(WORK ORDER):
When you reach the line containing "modulus 26.0 GPa" in the data below, begin returning lines exactly as written, and stop once the line containing "P4/mcc TaTe4(100) on" has been returned.

(RECORDS SHOWN)

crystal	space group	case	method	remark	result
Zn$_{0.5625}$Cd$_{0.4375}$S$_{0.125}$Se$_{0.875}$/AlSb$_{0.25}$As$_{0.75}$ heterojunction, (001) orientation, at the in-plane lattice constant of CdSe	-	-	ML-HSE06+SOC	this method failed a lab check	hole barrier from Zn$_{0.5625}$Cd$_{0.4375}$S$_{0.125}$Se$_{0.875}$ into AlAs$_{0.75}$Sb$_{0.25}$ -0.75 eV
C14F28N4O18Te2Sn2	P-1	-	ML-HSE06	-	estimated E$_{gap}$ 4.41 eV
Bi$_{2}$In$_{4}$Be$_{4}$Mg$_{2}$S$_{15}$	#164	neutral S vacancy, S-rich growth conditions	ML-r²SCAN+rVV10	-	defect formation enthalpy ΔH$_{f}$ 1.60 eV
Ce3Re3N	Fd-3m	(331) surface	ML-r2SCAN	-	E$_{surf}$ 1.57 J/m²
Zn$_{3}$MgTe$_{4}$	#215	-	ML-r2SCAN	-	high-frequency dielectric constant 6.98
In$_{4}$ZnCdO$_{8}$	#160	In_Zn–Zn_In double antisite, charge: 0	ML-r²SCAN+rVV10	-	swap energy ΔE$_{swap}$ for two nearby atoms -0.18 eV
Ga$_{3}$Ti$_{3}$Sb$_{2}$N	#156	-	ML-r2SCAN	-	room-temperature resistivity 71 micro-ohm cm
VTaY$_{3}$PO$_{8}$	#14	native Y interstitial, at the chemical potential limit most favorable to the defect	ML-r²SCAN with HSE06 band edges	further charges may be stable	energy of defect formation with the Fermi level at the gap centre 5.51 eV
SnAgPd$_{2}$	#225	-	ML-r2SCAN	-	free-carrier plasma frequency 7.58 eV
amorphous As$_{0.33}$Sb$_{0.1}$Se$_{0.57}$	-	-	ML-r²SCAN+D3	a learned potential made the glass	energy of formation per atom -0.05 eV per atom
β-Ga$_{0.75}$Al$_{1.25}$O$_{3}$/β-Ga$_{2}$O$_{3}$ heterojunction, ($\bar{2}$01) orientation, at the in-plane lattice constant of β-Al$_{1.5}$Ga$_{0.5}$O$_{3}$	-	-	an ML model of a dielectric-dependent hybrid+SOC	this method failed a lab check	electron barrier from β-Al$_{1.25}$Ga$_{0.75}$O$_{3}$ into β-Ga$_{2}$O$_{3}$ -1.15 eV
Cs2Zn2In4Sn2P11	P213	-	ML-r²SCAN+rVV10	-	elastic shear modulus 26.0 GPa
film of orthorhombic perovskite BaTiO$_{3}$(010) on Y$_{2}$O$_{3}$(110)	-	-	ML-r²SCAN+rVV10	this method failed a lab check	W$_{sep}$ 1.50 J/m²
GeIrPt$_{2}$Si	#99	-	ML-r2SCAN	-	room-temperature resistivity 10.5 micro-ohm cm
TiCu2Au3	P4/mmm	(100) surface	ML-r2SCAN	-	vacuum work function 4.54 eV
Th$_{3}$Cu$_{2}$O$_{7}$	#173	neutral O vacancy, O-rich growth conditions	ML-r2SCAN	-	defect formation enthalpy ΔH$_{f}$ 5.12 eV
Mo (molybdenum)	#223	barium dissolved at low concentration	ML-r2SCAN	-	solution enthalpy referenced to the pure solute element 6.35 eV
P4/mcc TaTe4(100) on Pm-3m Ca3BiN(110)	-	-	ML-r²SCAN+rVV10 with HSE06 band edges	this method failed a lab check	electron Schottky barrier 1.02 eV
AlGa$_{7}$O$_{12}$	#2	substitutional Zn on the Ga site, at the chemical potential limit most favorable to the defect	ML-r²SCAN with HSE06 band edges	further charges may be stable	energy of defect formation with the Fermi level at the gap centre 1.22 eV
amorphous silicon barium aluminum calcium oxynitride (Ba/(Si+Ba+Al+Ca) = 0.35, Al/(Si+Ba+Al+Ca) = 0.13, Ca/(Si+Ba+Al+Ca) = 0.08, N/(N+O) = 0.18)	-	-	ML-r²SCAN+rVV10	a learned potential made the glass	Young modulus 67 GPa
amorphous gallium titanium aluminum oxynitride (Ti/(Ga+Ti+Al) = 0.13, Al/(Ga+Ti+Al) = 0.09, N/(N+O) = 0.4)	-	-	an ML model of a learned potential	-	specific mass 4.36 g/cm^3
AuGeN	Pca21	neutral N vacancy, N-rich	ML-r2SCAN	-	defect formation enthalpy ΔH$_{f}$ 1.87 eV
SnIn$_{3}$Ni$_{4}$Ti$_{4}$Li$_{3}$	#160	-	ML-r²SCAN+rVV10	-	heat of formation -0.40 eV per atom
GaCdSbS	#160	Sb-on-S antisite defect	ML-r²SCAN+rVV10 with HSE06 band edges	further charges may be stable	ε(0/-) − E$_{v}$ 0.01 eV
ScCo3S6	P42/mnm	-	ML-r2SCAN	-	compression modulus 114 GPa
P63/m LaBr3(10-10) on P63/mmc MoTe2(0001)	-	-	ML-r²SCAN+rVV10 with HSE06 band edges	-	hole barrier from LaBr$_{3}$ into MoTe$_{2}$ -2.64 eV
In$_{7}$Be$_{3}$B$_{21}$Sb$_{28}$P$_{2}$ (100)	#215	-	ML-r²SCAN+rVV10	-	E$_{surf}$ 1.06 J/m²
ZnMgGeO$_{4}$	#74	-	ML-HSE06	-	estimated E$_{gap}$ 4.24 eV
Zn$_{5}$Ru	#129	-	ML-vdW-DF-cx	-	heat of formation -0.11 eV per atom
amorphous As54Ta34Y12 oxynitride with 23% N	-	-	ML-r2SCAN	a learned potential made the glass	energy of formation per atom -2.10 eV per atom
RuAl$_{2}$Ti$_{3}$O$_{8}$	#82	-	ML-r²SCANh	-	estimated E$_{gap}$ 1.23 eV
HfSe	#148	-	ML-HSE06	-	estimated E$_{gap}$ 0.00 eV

(End RECORDS SHOWN)
(RECORDS SHOWN)

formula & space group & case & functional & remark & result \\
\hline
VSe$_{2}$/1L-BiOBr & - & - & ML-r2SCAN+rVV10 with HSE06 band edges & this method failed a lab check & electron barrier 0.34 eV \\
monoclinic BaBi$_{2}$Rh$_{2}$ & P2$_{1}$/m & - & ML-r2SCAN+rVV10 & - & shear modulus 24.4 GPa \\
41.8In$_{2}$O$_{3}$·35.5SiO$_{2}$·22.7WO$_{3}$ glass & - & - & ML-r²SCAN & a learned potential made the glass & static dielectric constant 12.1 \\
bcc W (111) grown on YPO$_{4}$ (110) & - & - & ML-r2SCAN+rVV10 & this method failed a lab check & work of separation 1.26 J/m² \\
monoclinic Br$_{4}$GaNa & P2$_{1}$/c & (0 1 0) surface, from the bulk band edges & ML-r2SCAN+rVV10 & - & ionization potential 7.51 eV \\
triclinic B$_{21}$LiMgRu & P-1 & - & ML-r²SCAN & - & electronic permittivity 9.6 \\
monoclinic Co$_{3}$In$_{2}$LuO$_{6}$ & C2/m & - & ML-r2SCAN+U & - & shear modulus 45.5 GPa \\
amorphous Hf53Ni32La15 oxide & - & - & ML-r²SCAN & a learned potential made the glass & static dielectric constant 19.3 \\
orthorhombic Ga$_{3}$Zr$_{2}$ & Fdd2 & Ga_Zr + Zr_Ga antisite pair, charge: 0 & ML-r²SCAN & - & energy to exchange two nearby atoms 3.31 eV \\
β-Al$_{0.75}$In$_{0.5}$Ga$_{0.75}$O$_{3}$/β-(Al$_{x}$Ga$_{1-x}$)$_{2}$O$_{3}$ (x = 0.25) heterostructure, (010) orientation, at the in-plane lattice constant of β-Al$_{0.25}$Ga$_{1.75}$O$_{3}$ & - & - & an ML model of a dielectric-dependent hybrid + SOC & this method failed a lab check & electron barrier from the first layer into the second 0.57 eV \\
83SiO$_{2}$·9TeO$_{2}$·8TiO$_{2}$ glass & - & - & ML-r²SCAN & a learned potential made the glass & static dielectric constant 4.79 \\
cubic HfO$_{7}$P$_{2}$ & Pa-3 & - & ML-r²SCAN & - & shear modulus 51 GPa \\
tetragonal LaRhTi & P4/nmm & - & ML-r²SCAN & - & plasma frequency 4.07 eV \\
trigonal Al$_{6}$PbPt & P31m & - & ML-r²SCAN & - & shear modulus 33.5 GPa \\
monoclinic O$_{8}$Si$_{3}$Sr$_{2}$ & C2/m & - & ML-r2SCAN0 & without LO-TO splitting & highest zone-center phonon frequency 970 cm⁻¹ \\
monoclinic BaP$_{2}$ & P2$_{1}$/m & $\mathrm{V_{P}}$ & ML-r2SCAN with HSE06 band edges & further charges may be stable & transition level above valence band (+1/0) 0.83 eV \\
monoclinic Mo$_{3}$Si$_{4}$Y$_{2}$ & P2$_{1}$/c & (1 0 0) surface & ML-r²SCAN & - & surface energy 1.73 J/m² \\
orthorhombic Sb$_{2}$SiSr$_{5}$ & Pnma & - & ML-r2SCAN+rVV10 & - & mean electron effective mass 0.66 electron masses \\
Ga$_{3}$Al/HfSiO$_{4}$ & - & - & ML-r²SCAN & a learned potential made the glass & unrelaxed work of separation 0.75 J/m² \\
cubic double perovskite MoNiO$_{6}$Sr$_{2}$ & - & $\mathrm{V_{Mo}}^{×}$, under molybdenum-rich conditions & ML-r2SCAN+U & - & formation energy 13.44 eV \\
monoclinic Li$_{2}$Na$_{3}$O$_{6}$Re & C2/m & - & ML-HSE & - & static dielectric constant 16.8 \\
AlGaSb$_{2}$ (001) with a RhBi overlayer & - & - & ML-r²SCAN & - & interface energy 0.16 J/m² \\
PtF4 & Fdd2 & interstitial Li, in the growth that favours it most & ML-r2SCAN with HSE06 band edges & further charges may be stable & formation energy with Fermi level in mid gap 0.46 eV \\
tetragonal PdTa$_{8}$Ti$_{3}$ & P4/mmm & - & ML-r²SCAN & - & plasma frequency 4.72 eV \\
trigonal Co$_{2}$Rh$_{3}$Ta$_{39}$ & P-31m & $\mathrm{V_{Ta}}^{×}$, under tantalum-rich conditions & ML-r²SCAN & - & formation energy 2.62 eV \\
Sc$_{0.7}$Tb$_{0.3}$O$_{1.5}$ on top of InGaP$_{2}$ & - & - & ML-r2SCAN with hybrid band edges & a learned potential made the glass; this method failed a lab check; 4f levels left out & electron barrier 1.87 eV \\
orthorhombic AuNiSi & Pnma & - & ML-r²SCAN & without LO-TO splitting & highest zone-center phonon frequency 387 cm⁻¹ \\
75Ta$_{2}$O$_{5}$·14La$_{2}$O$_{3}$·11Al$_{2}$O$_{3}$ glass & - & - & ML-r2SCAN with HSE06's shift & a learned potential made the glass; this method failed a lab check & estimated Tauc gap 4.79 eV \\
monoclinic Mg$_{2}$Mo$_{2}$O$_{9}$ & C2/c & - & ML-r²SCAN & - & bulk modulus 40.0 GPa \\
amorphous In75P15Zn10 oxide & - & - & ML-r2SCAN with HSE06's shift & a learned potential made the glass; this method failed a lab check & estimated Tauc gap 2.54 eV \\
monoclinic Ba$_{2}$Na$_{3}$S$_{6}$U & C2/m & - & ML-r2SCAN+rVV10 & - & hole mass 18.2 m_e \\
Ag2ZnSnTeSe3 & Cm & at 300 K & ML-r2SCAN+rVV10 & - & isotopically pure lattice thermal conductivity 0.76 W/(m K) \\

(End RECORDS SHOWN)

(RESULT OF THIS EXERCISE):
Cs2Zn2In4Sn2P11	P213	-	ML-r²SCAN+rVV10	-	elastic shear modulus 26.0 GPa
film of orthorhombic perovskite BaTiO$_{3}$(010) on Y$_{2}$O$_{3}$(110)	-	-	ML-r²SCAN+rVV10	this method failed a lab check	W$_{sep}$ 1.50 J/m²
GeIrPt$_{2}$Si	#99	-	ML-r2SCAN	-	room-temperature resistivity 10.5 micro-ohm cm
TiCu2Au3	P4/mmm	(100) surface	ML-r2SCAN	-	vacuum work function 4.54 eV
Th$_{3}$Cu$_{2}$O$_{7}$	#173	neutral O vacancy, O-rich growth conditions	ML-r2SCAN	-	defect formation enthalpy ΔH$_{f}$ 5.12 eV
Mo (molybdenum)	#223	barium dissolved at low concentration	ML-r2SCAN	-	solution enthalpy referenced to the pure solute element 6.35 eV
P4/mcc TaTe4(100) on Pm-3m Ca3BiN(110)	-	-	ML-r²SCAN+rVV10 with HSE06 band edges	this method failed a lab check	electron Schottky barrier 1.02 eV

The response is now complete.